*YOUR GOAL*
After finding the line with "binding energy, neutral" in the data below, set down exactly each line through the one with "Wherever a method", inclusive, and stop there.

*INFORMATION SUPPLIED*

================

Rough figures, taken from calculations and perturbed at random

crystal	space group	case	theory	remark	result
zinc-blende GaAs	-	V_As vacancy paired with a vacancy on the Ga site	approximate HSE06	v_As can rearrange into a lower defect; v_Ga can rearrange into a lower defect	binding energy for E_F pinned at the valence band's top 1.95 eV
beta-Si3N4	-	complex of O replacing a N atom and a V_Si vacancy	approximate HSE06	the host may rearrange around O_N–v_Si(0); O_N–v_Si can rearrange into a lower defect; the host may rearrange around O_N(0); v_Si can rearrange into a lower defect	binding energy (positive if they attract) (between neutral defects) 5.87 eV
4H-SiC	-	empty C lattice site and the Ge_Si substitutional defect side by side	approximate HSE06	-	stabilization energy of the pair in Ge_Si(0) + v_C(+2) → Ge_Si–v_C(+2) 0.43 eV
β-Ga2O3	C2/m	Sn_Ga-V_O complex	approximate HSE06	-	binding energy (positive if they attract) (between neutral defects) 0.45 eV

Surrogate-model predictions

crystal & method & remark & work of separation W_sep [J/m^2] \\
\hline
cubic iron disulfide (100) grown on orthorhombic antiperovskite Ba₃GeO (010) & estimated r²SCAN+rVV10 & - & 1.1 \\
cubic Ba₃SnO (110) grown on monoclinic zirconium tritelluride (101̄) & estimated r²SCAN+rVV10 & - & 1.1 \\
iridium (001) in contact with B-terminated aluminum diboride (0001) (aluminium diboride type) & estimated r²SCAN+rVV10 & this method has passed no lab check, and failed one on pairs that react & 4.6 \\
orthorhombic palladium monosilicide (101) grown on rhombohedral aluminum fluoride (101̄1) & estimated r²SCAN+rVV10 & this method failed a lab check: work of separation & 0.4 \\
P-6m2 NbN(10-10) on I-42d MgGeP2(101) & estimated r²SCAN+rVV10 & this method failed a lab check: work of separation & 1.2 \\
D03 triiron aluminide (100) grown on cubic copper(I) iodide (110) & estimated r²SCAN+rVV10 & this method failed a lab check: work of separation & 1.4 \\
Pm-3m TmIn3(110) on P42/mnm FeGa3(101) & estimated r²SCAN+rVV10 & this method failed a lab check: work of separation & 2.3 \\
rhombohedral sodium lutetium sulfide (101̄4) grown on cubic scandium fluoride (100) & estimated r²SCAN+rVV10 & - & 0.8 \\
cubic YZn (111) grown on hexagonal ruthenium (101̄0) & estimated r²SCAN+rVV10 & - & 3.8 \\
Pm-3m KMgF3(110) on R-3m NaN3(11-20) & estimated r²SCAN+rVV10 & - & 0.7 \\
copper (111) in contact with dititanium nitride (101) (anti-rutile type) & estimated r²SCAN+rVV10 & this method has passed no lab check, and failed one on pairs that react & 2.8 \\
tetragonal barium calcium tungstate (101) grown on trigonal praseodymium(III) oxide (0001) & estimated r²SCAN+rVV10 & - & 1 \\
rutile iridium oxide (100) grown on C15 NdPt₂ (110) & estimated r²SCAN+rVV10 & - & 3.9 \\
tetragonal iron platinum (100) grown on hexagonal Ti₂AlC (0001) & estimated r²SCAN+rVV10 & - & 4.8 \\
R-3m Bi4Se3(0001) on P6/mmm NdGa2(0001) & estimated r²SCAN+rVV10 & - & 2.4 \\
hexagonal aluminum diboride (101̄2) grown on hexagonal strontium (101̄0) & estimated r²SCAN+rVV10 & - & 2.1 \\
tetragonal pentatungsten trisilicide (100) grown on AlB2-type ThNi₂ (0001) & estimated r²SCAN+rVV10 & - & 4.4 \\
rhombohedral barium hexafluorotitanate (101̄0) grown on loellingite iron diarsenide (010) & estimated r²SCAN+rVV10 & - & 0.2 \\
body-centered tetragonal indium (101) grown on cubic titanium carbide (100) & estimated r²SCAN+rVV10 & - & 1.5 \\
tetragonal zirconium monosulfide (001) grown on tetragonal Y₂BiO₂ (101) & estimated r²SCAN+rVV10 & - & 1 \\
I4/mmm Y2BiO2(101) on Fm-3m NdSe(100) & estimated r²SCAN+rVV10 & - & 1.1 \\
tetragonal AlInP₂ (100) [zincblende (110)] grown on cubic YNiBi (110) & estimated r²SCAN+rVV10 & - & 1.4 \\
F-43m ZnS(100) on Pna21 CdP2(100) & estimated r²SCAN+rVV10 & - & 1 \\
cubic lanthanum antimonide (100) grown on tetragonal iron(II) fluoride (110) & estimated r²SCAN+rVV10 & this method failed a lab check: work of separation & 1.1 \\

================

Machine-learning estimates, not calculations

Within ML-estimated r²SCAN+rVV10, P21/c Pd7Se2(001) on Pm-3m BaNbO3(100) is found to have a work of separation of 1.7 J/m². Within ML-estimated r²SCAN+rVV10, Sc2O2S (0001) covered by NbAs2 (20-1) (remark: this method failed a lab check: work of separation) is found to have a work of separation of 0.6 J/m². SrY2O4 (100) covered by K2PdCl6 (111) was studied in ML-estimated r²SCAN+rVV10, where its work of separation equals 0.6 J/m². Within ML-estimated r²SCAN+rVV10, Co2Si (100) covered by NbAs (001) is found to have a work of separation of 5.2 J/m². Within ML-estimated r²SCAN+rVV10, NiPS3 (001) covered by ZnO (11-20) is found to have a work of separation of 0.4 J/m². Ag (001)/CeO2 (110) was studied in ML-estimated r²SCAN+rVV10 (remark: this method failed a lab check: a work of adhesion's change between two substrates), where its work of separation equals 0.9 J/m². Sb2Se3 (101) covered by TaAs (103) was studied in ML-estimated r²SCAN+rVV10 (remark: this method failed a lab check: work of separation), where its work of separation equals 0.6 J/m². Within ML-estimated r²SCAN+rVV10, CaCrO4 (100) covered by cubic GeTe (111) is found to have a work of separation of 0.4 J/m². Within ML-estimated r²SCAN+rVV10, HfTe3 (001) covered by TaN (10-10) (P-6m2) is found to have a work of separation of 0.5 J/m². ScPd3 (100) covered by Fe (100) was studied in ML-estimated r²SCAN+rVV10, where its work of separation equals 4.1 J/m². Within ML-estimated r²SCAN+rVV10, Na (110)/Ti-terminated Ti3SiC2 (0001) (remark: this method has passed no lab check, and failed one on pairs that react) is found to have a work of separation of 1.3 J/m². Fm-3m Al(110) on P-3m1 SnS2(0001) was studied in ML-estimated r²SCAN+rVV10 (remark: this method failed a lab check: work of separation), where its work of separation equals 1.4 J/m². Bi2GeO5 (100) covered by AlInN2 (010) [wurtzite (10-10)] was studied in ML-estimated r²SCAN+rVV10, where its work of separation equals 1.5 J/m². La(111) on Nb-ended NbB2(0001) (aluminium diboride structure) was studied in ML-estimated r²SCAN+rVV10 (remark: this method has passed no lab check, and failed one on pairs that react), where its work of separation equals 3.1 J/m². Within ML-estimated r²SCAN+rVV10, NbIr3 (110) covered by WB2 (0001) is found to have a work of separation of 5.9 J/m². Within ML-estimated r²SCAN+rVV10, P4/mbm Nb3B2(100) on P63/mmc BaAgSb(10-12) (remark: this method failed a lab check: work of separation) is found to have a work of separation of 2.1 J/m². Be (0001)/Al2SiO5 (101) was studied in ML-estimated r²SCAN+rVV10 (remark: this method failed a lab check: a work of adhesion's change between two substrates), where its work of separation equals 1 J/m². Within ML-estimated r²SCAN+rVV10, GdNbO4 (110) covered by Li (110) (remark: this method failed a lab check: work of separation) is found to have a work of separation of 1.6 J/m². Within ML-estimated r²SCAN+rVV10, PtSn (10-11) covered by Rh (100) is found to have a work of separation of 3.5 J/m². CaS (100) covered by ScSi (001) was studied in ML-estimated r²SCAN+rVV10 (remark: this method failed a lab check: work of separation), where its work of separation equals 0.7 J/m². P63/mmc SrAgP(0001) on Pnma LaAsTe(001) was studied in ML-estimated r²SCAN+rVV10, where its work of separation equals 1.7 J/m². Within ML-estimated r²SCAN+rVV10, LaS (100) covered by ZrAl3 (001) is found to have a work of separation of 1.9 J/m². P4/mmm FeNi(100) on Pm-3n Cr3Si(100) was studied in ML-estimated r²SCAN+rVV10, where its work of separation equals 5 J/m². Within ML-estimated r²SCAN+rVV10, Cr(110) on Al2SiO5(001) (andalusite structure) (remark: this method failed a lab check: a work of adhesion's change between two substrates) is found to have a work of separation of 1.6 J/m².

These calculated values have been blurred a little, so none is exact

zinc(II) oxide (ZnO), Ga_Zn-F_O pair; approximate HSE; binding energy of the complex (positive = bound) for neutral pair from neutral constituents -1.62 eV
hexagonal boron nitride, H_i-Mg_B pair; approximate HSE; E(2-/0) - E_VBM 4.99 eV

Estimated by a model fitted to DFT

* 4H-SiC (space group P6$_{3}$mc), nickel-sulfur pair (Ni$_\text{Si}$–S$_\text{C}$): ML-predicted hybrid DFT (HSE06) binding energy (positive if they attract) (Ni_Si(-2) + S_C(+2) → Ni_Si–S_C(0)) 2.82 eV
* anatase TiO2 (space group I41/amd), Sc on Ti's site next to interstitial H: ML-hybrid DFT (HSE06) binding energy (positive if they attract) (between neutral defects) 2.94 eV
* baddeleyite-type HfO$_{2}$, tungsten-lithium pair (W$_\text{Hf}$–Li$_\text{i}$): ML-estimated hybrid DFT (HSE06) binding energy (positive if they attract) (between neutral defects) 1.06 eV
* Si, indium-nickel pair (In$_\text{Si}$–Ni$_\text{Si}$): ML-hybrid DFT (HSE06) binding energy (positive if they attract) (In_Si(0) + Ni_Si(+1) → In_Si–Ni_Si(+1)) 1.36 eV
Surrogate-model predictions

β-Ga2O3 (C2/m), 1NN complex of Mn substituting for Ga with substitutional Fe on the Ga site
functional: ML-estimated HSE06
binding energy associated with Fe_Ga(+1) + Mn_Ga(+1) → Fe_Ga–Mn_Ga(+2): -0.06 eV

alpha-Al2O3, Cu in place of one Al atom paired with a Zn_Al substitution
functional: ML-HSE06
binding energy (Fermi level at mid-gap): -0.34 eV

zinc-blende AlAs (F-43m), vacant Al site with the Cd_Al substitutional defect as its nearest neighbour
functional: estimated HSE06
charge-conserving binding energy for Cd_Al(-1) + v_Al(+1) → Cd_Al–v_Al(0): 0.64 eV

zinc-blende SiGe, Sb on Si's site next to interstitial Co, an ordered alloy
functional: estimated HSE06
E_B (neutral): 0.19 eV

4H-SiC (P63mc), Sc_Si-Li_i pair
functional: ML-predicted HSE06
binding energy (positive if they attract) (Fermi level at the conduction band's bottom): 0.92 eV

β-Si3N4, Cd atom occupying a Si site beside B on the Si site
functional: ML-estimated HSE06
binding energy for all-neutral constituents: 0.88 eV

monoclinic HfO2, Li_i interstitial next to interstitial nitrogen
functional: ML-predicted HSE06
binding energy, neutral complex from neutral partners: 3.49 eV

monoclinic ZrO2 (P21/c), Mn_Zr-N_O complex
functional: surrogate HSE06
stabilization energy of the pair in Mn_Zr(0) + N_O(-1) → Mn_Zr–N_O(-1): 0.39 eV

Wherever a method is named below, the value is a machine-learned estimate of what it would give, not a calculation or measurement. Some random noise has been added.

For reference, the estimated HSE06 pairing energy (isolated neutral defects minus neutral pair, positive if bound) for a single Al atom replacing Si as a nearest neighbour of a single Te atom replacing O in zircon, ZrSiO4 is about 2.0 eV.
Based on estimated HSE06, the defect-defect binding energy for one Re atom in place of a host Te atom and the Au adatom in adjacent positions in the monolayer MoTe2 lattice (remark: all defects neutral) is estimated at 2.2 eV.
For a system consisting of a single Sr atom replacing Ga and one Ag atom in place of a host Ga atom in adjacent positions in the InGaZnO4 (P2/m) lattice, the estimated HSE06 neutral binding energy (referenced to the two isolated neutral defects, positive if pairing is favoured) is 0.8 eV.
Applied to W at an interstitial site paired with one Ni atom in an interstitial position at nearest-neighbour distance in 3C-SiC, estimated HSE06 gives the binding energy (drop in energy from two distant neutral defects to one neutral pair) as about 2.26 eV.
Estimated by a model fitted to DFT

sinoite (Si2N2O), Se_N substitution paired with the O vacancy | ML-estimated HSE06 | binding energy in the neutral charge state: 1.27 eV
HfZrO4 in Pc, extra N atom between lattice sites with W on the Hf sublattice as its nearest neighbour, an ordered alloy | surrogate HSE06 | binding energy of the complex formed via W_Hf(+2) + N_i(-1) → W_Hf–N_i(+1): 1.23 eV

================

*SOLUTION*
binding energy, neutral complex from neutral partners: 3.49 eV

monoclinic ZrO2 (P21/c), Mn_Zr-N_O complex
functional: surrogate HSE06
stabilization energy of the pair in Mn_Zr(0) + N_O(-1) → Mn_Zr–N_O(-1): 0.39 eV

Wherever a method is named below, the value is a machine-learned estimate of what it would give, not a calculation or measurement. Some random noise has been added.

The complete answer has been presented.